■ **INSTRUCTIONS FOR THE TASK**
Line by line, copy the material that follows without leaving anything out.

■ **DATA EXCERPT**
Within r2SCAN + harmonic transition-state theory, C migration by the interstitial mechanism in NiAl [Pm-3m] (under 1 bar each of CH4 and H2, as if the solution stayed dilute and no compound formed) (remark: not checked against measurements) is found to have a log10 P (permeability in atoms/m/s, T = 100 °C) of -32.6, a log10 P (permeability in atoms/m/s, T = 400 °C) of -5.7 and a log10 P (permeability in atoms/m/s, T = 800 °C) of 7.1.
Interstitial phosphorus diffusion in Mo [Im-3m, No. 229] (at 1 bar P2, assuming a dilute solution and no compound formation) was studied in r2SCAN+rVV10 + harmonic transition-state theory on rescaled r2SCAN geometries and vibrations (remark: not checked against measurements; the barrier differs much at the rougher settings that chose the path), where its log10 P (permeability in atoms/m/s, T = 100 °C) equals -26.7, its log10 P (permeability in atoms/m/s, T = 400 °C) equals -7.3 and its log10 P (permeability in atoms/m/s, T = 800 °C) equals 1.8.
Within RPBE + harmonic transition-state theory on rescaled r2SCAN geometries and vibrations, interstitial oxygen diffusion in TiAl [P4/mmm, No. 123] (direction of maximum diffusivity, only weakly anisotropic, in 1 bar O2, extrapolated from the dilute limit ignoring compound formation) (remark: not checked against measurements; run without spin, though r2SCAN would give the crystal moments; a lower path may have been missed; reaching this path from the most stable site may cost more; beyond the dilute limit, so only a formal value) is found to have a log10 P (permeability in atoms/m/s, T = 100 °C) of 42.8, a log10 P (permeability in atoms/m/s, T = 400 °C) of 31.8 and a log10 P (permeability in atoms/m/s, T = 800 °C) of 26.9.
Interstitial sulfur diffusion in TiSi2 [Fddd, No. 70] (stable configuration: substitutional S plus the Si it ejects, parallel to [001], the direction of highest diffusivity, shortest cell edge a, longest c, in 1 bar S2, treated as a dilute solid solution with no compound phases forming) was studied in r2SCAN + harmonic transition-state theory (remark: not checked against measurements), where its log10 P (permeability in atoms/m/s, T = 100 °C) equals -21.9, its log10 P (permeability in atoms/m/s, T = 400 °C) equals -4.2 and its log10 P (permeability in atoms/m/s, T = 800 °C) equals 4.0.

■ **SOLUTION FOR THIS EXERCISE**
Within r2SCAN + harmonic transition-state theory, C migration by the interstitial mechanism in NiAl [Pm-3m] (under 1 bar each of CH4 and H2, as if the solution stayed dilute and no compound formed) (remark: not checked against measurements) is found to have a log10 P (permeability in atoms/m/s, T = 100 °C) of -32.6, a log10 P (permeability in atoms/m/s, T = 400 °C) of -5.7 and a log10 P (permeability in atoms/m/s, T = 800 °C) of 7.1.
Interstitial phosphorus diffusion in Mo [Im-3m, No. 229] (at 1 bar P2, assuming a dilute solution and no compound formation) was studied in r2SCAN+rVV10 + harmonic transition-state theory on rescaled r2SCAN geometries and vibrations (remark: not checked against measurements; the barrier differs much at the rougher settings that chose the path), where its log10 P (permeability in atoms/m/s, T = 100 °C) equals -26.7, its log10 P (permeability in atoms/m/s, T = 400 °C) equals -7.3 and its log10 P (permeability in atoms/m/s, T = 800 °C) equals 1.8.
Within RPBE + harmonic transition-state theory on rescaled r2SCAN geometries and vibrations, interstitial oxygen diffusion in TiAl [P4/mmm, No. 123] (direction of maximum diffusivity, only weakly anisotropic, in 1 bar O2, extrapolated from the dilute limit ignoring compound formation) (remark: not checked against measurements; run without spin, though r2SCAN would give the crystal moments; a lower path may have been missed; reaching this path from the most stable site may cost more; beyond the dilute limit, so only a formal value) is found to have a log10 P (permeability in atoms/m/s, T = 100 °C) of 42.8, a log10 P (permeability in atoms/m/s, T = 400 °C) of 31.8 and a log10 P (permeability in atoms/m/s, T = 800 °C) of 26.9.
Interstitial sulfur diffusion in TiSi2 [Fddd, No. 70] (stable configuration: substitutional S plus the Si it ejects, parallel to [001], the direction of highest diffusivity, shortest cell edge a, longest c, in 1 bar S2, treated as a dilute solid solution with no compound phases forming) was studied in r2SCAN + harmonic transition-state theory (remark: not checked against measurements), where its log10 P (permeability in atoms/m/s, T = 100 °C) equals -21.9, its log10 P (permeability in atoms/m/s, T = 400 °C) equals -4.2 and its log10 P (permeability in atoms/m/s, T = 800 °C) equals 4.0.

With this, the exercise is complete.